[Exercise goal] Below are lines of data, and only some are wanted. Please repeat exactly those from the line that has "Si -1.365 -1.019 1.141" through the line that has "Si -6.845 -1.389 -4.1".

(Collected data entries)
◇ ◇ ◇ ◇ ◇ ◇ ◇
Relaxed point defects in GeSi7 (P-43m)

Each is one defect in a periodic cell, named by the atoms that it adds and removes. Nearby atoms may have rearranged, and its site needn't be the most stable one. Unless it was free, the lattice is the bulk crystal's, which may come from another functional.

One Ge vacancy (Ge5Si42, charge +2), relaxed in r2SCAN+rVV10:
47
Lattice="-5.4588 -5.4588 5.4588 -5.4588 5.4588 5.4588 -5.4588 0 -10.9176" pbc="T T T"
Si -8.186 0.045 -8.179
Si -9.533 -1.376 -6.841
Si -6.83 1.391 -6.821
Si -8.183 -2.736 -5.501
Ge -5.454 -0.005 -5.441
Si -8.193 2.749 -5.422
Si -9.527 -4.074 -4.092
Si -12.295 -1.373 -4.079
Si -6.844 -1.396 -4.074
Si -9.522 1.362 -4.082
Si -10.942 -2.746 -2.752
Si -8.176 -0.011 -2.733
Si -2.709 -0.025 -2.708
Si -5.459 2.72 -2.723
Si -10.856 2.753 -2.749
Si -6.845 -4.073 -1.403
Si -14.944 -1.406 -1.423
Si -9.512 -1.401 -1.4
Si -4.101 -1.371 -1.383
Si -12.28 1.397 -1.406
Si -6.839 1.372 -1.372
Si -9.527 4.096 -1.367
Si -8.187 -2.751 -0.003
Ge -10.902 -0.007 -0.026
Ge -5.467 -0.003 0.02
Si -8.184 2.731 -0.002
Si -9.528 -4.073 1.397
Si -12.269 -1.372 1.377
Si -6.855 -1.402 1.393
Si -1.447 -1.432 1.443
Si -9.529 1.375 1.367
Si -4.089 1.399 1.403
Si -6.839 4.096 1.363
Si -5.422 -2.743 2.74
Si -13.66 -0.025 2.7
Si -8.193 -0.011 2.726
Si -10.914 2.718 2.719
Si -5.509 2.759 2.748
Si -6.846 -4.063 4.077
Si -9.526 -1.394 4.066
Si -6.843 1.36 4.074
Ge -10.916 -0.006 5.434
Si -8.177 2.746 5.411
Si -8.184 -2.733 5.493
Ge -5.455 0.011 5.457
Si -9.539 1.387 6.817
Si -8.186 0.045 8.177

One Ge vacancy (Ge5Si42, charge -2, atomic moments summing to 0.8 μB), loosely relaxed in r2SCAN+rVV10:
47
Lattice="-5.4588 -5.4588 5.4588 -5.4588 5.4588 5.4588 -5.4588 0 -10.9176" pbc="T T T"
Si -6.848 1.383 -6.883
Si -8.196 -2.769 -5.472
Ge -5.455 -0.001 -5.489
Si -8.191 2.769 -5.511
Si -9.614 -4.305 -4.34
Si -12.295 -1.391 -4.069
Si -6.846 -1.388 -4.11
Si -9.529 1.414 -4.109
Si -10.944 2.843 -2.857
Si -10.874 -2.838 -2.849
Si -5.472 -2.735 -2.74
Si -13.647 -0.027 -2.687
Si -8.198 -0.002 -2.748
Si -2.713 0.017 -2.667
Si -12.267 1.438 -1.458
Si -9.548 -1.431 -1.434
Si -4.091 -1.394 -1.375
Si -6.837 1.36 -1.369
Si -9.523 4.084 -1.429
Si -15.079 -1.127 -1.135
Ge -10.92 -0.001 -0.055
Si -8.186 -2.737 -0.003
Si -8.185 2.74 -0.002
Ge -5.452 -0.002 0.052
Si -1.296 -1.128 1.131
Si -9.524 -4.1 1.391
Si -12.282 -1.395 1.366
Si -6.822 -1.432 1.43
Si -9.531 1.36 1.366
Si -4.1 1.44 1.448
Si -6.844 4.084 1.423
Si -10.903 -2.734 2.733
Si -13.657 0.018 2.66
Si -8.172 -0.002 2.745
Si -2.724 -0.026 2.683
Si -5.496 -2.838 2.848
Si -5.425 2.84 2.85
Si -9.522 -1.391 4.103
Si -4.07 -1.393 4.064
Si -12.304 1.359 4.063
Si -6.842 1.417 4.103
Si -6.754 -4.312 4.34
Si -8.169 -2.766 5.465
Ge -10.913 -0.001 5.482
Ge -5.457 -0.006 5.454
Si -8.185 2.77 5.505
Si -9.523 1.384 6.881

One Ge vacancy (Ge5Si42, charge -4), loosely relaxed in r2SCAN+rVV10:
47
Lattice="-5.4588 -5.4588 5.4588 -5.4588 5.4588 5.4588 -5.4588 0 -10.9176" pbc="T T T"
Si -8.088 -0.067 -8.286
Si -6.882 1.409 -6.869
Ge -5.481 0.006 -5.484
Si -8.275 2.796 -5.527
Si -8.285 -2.804 -5.414
Si -11.946 4.371 -4.402
Si -9.824 -4.327 -4.325
Si -6.858 -1.412 -4.107
Si -4.063 1.349 -4.065
Si -9.547 1.403 -4.086
Si -10.884 -2.787 -2.798
Si -10.988 2.79 -2.809
Si -5.454 -2.724 -2.721
Si -8.197 -0.01 -2.742
Si -2.639 0.064 -2.66
Si -9.562 -1.4 -1.395
Si -4.018 -1.385 -1.381
Si -12.336 1.41 -1.412
Si -6.833 1.365 -1.378
Si -9.547 4.071 -1.422
Si -8.185 -2.732 0
Ge -10.954 0.002 -0.02
Ge -5.418 0 0.013
Si -8.189 2.741 -0.003
Si -12.351 -1.383 1.375
Si -6.803 -1.401 1.394
Si -9.538 1.363 1.374
Si -4.034 1.407 1.405
Si -6.826 4.069 1.414
Si -10.917 -2.725 2.719
Si -8.172 -0.012 2.737
Si -13.729 0.065 2.654
Si -5.489 -2.795 2.8
Si -5.387 2.785 2.797
Si -4.036 -1.376 4.035
Si -9.511 -1.412 4.102
Si -12.307 1.349 4.063
Si -6.823 1.402 4.081
Si -6.548 -4.338 4.337
Si -4.408 4.349 4.378
Si -8.088 -2.803 5.411
Ge -10.89 0.006 5.479
Ge -5.456 -0.028 5.457
Si -8.091 2.799 5.521
Si -6.873 -1.375 6.874
Si -9.487 1.413 6.861
Si -8.282 -0.065 8.278

One Ge vacancy (Ge5Si42, charge +1, atomic moments summing to 0.4 μB), loosely relaxed in r2SCAN+rVV10:
47
Lattice="-5.4588 -5.4588 5.4588 -5.4588 5.4588 5.4588 -5.4588 0 -10.9176" pbc="T T T"
Si -6.832 1.386 -6.842
Si -8.171 -2.744 -5.519
Ge -5.449 -0.009 -5.458
Si -8.171 2.757 -5.451
Si -9.525 -4.187 -4.22
Si -12.279 -1.384 -4.081
Si -6.849 -1.396 -4.09
Si -9.52 1.391 -4.098
Si -10.912 -2.814 -2.816
Si -10.886 2.818 -2.82
Si -13.613 0.028 -2.745
Si -8.183 -0.005 -2.743
Si -2.728 -0.036 -2.695
Si -5.446 2.713 -2.718
Si -12.255 1.426 -1.452
Si -6.849 -4.084 -1.408
Si -9.518 -1.431 -1.434
Si -4.119 -1.387 -1.376
Si -6.835 1.36 -1.363
Si -9.524 4.088 -1.39
Si -14.949 -1.24 -1.29
Ge -10.904 -0.01 -0.06
Si -8.185 -2.751 -0.005
Si -8.184 2.728 -0.001
Ge -5.464 -0.004 0.055
Si -1.44 -1.278 1.326
Si -9.523 -4.084 1.397
Si -12.25 -1.389 1.371
Si -6.849 -1.427 1.423
Si -9.532 1.36 1.357
Si -4.115 1.434 1.45
Si -6.841 4.089 1.387
Si -13.644 -0.037 2.683
Si -8.183 -0.002 2.736
Si -2.758 0.033 2.744
Si -10.925 2.713 2.711
Si -5.451 -2.803 2.8
Si -5.478 2.829 2.826
Si -9.52 -1.394 4.079
Si -4.09 -1.384 4.08
Si -6.844 1.393 4.093
Si -6.856 -4.162 4.192
Ge -10.92 -0.01 5.447
Si -8.2 2.754 5.445
Si -8.199 -2.737 5.511
Ge -5.457 0.014 5.458
Si -9.539 1.379 6.839

One Ge vacancy (Ge5Si42, charge -1, atomic moments summing to 0.4 μB), loosely relaxed in r2SCAN+rVV10:
47
Lattice="-5.4588 -5.4588 5.4588 -5.4588 5.4588 5.4588 -5.4588 0 -10.9176" pbc="T T T"
Si -6.863 1.402 -6.873
Si -8.2 -2.805 -5.488
Ge -10.913 0.005 -5.461
Ge -5.483 -0.004 -5.482
Si -8.191 2.817 -5.499
Si -9.56 -4.4 -4.327
Si -12.267 -1.422 -4.087
Si -6.866 -1.41 -4.113
Si -9.525 1.434 -4.12
Si -4.079 1.359 -4.076
Si -10.862 -2.891 -2.876
Si -10.924 2.912 -2.901
Si -8.197 0.004 -2.759
Si -13.593 -0.003 -2.734
Si -2.755 -0.017 -2.699
Si -5.437 2.718 -2.722
Si -9.532 -1.454 -1.463
Si -12.239 1.469 -1.497
Si -4.127 -1.388 -1.378
Si -6.84 1.354 -1.364
Si -9.525 4.098 -1.415
Si -15.023 -1.027 -1.159
Ge -10.901 0.003 -0.089
Si -8.185 -2.745 -0.001
Si -8.186 2.736 -0.004
Ge -5.472 -0.006 0.084
Si -1.365 -1.019 1.141
Si -12.248 -1.385 1.368
Si -9.527 1.355 1.361
Si -6.845 4.097 1.405
Si -6.834 -1.464 1.468
Si -4.136 1.465 1.484
Si -13.614 -0.011 2.695
Si -2.778 0.005 2.728
Si -10.937 2.714 2.714
Si -8.172 0.003 2.755
Si -5.5 -2.905 2.883
Si -5.448 2.901 2.882
Si -9.499 -1.415 4.106
Si -4.096 -1.424 4.083
Si -12.288 1.36 4.073
Si -6.841 1.432 4.113
Si -6.813 -4.425 4.344
Si -8.166 -2.807 5.486
Ge -10.884 -0.005 5.475
Si -8.184 2.815 5.487
Si -9.504 1.397 6.871

One Ge vacancy (Ge5Si42, charge -3, atomic moments summing to 0.4 μB), loosely relaxed in r2SCAN+rVV10:
47
Lattice="-5.4588 -5.4588 5.4588 -5.4588 5.4588 5.4588 -5.4588 0 -10.9176" pbc="T T T"
Si -6.838 1.383 -6.884
Si -9.774 4.278 -6.508
Si -8.228 -2.748 -5.458
Ge -5.441 0.006 -5.465
Si -8.224 2.747 -5.523
Si -9.792 -4.239 -4.445
Si -6.845 -1.389 -4.1
Si -9.528 1.387 -4.091
Si -12.336 -1.352 -4.03
Si -10.966 2.803 -2.852
Si -10.886 -2.791 -2.833
Si -5.458 -2.728 -2.734
Si -8.185 -0.004 -2.727
Si -13.742 -0.056 -2.622
Si -2.617 0.043 -2.586
Si -6.881 -4.107 -1.436
Si -9.549 -1.42 -1.415
Si -4.054 -1.395 -1.363
Si -12.316 1.426 -1.441
Si -6.826 1.369 -1.358
Si -9.546 4.084 -1.443
Ge -10.94 0.002 -0.054
Si -8.184 -2.743 0.001
Ge -5.432 -0.007 0.047
Si -8.187 2.757 -0.006
Si -9.487 -4.109 1.436
Si -12.322 -1.389 1.351
Si -6.814 -1.431 1.422
Si -9.542 1.369 1.352
Si -4.057 1.419 1.428
Si -6.827 4.082 1.433
Si -2.633 -0.055 2.615
Si -13.754 0.051 2.582
Si -10.916 -2.725 2.727
Si -8.185 -0.009 2.72
Si -5.48 -2.809 2.848
Si -5.409 2.79 2.83
Si -4.031 -1.353 4.028
Si -9.518 -1.396 4.096
Si -6.843 1.385 4.082
Si -6.567 -4.28 4.476
Si -8.134 -2.757 5.459
Ge -10.926 0.003 5.459
Ge -5.458 -0.019 5.456
Si -8.151 2.747 5.51
Si -6.604 4.299 6.474
Si -9.53 1.383 6.878

One Si vacancy (Ge6Si41, charge +2), relaxed in r2SCAN+rVV10:
47
Lattice="-5.4588 -5.4588 5.4588 -5.4588 5.4588 5.4588 -5.4588 0 -10.9176" pbc="T T T"
Si -6.823 -1.367 -9.519
Si -6.851 1.321 -6.816
Si -8.027 -2.588 -5.635
Ge -5.424 -0.007 -5.45
Si -8.192 2.717 -5.463
Ge -10.807 -5.393 -5.327
Si -9.539 1.361 -4.088
Si -6.828 -1.389 -4.041
Si -8.184 0.008 -2.735
Si -2.698 -0.015 -2.688
Si -10.917 2.723 -2.746
Si -5.463 2.726 -2.72
Si -11.052 -2.649 -2.629
Si -6.882 -4.079 -1.431
Si -9.49 -1.411 -1.399
Si -4.082 -1.38 -1.373
Si -12.285 1.322 -1.419
Si -6.829 1.374 -1.378
Si -9.562 4.063 -1.393
Si -14.98 -1.356 -1.342
Si -8.186 -2.758 0.001
Ge -10.916 -0.022 -0.017
Ge -5.461 -0.005 0.014
Si -8.164 2.735 -0.01
Si -12.295 -1.401 1.346
Si -9.515 -4.084 1.415
Si -6.845 -1.393 1.373
Si -9.524 1.371 1.358
Si -4.089 1.393 1.394
Si -6.836 4.093 1.382
Si -5.477 -2.755 2.716
Si -13.667 -0.052 2.699
Si -8.187 -0.007 2.718
Si -2.734 -0.013 2.726
Si -10.901 2.706 2.726
Si -5.475 2.752 2.753
Si -6.785 -4.079 4.143
Si -9.537 -1.38 4.068
Si -4.141 -1.386 4.061
Si -6.849 1.384 4.073
Si -8.208 -2.741 5.449
Ge -10.933 -0.013 5.431
Si -8.173 2.745 5.449
Ge -5.473 0.011 5.452
Si -6.857 -1.383 6.795
Si -9.55 1.39 6.809
Si -8.221 -0.008 8.167

One Si vacancy (Ge6Si41, charge -2, atomic moments summing to 0.9 μB), loosely relaxed in r2SCAN+rVV10:
47
Lattice="-5.4588 -5.4588 5.4588 -5.4588 5.4588 5.4588 -5.4588 0 -10.9176" pbc="T T T"
Si -6.809 -1.329 -9.542
Si -8.213 -0.058 -8.13
Si -6.844 1.394 -6.873
Si -9.512 -1.486 -6.737
Ge -5.465 -0.013 -5.498
Si -8.189 2.741 -5.469
Ge -10.925 -0.032 -5.446
Si -8.255 -2.953 -5.273
Ge -10.777 -5.151 -5.131
Si -6.845 -1.427 -4.131
Si -9.537 1.379 -4.087
Si -12.304 -1.408 -4.044
Si -10.882 -2.947 -2.945
Si -8.183 -0.036 -2.761
Si -13.643 -0.002 -2.695
Si -2.707 0.013 -2.711
Si -10.919 2.738 -2.73
Si -9.562 -1.498 -1.508
Si -9.496 4.167 -1.493
Si -4.067 -1.381 -1.381
Si -12.295 1.401 -1.353
Si -6.845 1.367 -1.395
Si -15.041 -1.255 -1.247
Ge -10.892 -0.066 -0.078
Si -8.196 2.77 -0.05
Si -8.183 -2.748 -0.044
Ge -5.456 0.013 0.013
Si -9.535 1.37 1.322
Si -9.531 -4.089 1.364
Si -12.301 -1.359 1.371
Si -6.838 -1.396 1.372
Si -4.078 1.385 1.434
Si -6.833 4.08 1.379
Si -13.706 0.169 2.5
Si -10.925 -2.731 2.705
Si -8.188 0.008 2.71
Si -10.902 2.73 2.711
Si -5.471 -2.743 2.761
Si -5.444 2.79 2.79
Si -12.311 1.352 4.012
Si -9.546 -1.382 4.07
Si -6.83 1.379 4.084
Si -6.814 -4.101 4.15
Ge -10.925 0.014 5.441
Si -8.206 -2.722 5.465
Si -8.167 2.746 5.478
Si -9.531 1.386 6.851

One Si vacancy (Ge6Si41, charge -4), loosely relaxed in r2SCAN+rVV10:
47
Lattice="-5.4588 -5.4588 5.4588 -5.4588 5.4588 5.4588 -5.4588 0 -10.9176" pbc="T T T"
Si -8.15 -0.018 -8.177
Si -6.758 1.443 -6.917
Si -9.468 -1.421 -6.797
Ge -10.907 -0.022 -5.462
Ge -5.492 -0.03 -5.484
Si -8.163 2.719 -5.49
Si -8.457 -2.949 -5.243
Ge -10.568 -5.155 -5.144
Si -6.922 -1.446 -4.154
Si -9.536 1.395 -4.085
Si -4.09 1.363 -4.092
Si -12.191 4.158 -4.137
Si -12.233 -1.424 -4.019
Si -10.691 -2.939 -2.977
Si -5.506 -2.737 -2.746
Si -13.626 -0.017 -2.714
Si -8.205 -0.032 -2.739
Si -2.702 0.027 -2.709
Si -10.946 2.717 -2.71
Si -9.62 -1.436 -1.446
Si -4.08 -1.392 -1.395
Si -6.847 1.368 -1.388
Si -9.501 4.111 -1.437
Si -15.035 -1.312 -1.301
Si -12.379 1.445 -1.314
Si -8.208 -2.733 -0.041
Ge -10.961 -0.026 -0.025
Ge -5.447 0.007 0.004
Si -8.209 2.735 -0.009
Si -6.838 -1.397 1.368
Si -12.372 -1.34 1.426
Si -9.563 1.367 1.36
Si -4.047 1.388 1.395
Si -6.831 4.073 1.382
Si -13.872 0.149 2.522
Si -10.932 -2.721 2.708
Si -8.194 0.002 2.719
Si -5.455 -2.726 2.755
Si -5.426 2.755 2.752
Si -12.384 1.307 3.999
Si -9.531 -1.393 4.085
◇ ◇ ◇ ◇ ◇ ◇ ◇
[Answer below]
Si -1.365 -1.019 1.141
Si -12.248 -1.385 1.368
Si -9.527 1.355 1.361
Si -6.845 4.097 1.405
Si -6.834 -1.464 1.468
Si -4.136 1.465 1.484
Si -13.614 -0.011 2.695
Si -2.778 0.005 2.728
Si -10.937 2.714 2.714
Si -8.172 0.003 2.755
Si -5.5 -2.905 2.883
Si -5.448 2.901 2.882
Si -9.499 -1.415 4.106
Si -4.096 -1.424 4.083
Si -12.288 1.36 4.073
Si -6.841 1.432 4.113
Si -6.813 -4.425 4.344
Si -8.166 -2.807 5.486
Ge -10.884 -0.005 5.475
Si -8.184 2.815 5.487
Si -9.504 1.397 6.871

One Ge vacancy (Ge5Si42, charge -3, atomic moments summing to 0.4 μB), loosely relaxed in r2SCAN+rVV10:
47
Lattice="-5.4588 -5.4588 5.4588 -5.4588 5.4588 5.4588 -5.4588 0 -10.9176" pbc="T T T"
Si -6.838 1.383 -6.884
Si -9.774 4.278 -6.508
Si -8.228 -2.748 -5.458
Ge -5.441 0.006 -5.465
Si -8.224 2.747 -5.523
Si -9.792 -4.239 -4.445
Si -6.845 -1.389 -4.1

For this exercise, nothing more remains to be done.